**EXERCISE DESCRIPTION**
Using the records below, write out again exactly the lines that begin at the line containing "RbRu₂As₂ (space group" and end at the line containing "Eu₂Zr₃Sn₂Se₁₀: 4.57, 209, 1434", and no other lines.
═══ THE DATA
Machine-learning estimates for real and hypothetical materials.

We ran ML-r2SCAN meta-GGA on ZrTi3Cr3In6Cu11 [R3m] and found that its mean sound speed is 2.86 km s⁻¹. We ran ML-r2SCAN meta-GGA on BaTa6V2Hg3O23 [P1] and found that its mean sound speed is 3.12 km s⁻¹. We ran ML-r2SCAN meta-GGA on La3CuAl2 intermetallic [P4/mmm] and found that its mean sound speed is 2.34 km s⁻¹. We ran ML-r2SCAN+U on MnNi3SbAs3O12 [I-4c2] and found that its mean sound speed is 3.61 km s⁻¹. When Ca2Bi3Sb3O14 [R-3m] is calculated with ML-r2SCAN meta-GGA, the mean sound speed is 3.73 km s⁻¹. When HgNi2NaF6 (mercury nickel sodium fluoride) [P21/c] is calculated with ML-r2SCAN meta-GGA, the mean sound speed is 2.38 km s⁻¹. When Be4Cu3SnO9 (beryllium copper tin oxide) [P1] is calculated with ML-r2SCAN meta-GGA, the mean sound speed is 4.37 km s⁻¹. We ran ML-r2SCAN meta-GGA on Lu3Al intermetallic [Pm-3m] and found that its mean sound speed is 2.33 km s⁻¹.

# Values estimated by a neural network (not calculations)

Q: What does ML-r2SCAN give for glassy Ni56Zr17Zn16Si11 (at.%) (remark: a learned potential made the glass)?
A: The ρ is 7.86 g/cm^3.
══════
═══ THE DATA
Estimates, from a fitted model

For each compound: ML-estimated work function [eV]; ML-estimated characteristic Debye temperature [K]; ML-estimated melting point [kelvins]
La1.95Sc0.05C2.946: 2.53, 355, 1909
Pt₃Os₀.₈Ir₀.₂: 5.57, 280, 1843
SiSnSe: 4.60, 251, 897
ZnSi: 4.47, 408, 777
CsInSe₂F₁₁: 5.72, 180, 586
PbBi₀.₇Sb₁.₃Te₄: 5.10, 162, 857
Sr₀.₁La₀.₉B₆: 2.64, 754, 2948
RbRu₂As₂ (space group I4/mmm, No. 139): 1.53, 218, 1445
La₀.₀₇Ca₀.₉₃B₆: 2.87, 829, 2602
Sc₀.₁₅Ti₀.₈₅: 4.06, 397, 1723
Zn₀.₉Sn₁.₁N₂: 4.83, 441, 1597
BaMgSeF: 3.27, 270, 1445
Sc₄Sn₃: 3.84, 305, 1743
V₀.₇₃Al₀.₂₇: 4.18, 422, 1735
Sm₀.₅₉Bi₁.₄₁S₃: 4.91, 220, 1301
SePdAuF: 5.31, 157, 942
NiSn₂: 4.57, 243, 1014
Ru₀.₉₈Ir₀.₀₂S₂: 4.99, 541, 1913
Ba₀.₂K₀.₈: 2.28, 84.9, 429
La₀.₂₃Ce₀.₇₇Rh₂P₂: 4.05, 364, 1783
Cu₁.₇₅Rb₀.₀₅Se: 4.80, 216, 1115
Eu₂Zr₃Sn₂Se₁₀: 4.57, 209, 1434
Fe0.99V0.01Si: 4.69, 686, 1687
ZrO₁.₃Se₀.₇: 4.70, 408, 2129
══════
**TASK RESPONSE**
RbRu₂As₂ (space group I4/mmm, No. 139): 1.53, 218, 1445
La₀.₀₇Ca₀.₉₃B₆: 2.87, 829, 2602
Sc₀.₁₅Ti₀.₈₅: 4.06, 397, 1723
Zn₀.₉Sn₁.₁N₂: 4.83, 441, 1597
BaMgSeF: 3.27, 270, 1445
Sc₄Sn₃: 3.84, 305, 1743
V₀.₇₃Al₀.₂₇: 4.18, 422, 1735
Sm₀.₅₉Bi₁.₄₁S₃: 4.91, 220, 1301
SePdAuF: 5.31, 157, 942
NiSn₂: 4.57, 243, 1014
Ru₀.₉₈Ir₀.₀₂S₂: 4.99, 541, 1913
Ba₀.₂K₀.₈: 2.28, 84.9, 429
La₀.₂₃Ce₀.₇₇Rh₂P₂: 4.05, 364, 1783
Cu₁.₇₅Rb₀.₀₅Se: 4.80, 216, 1115
Eu₂Zr₃Sn₂Se₁₀: 4.57, 209, 1434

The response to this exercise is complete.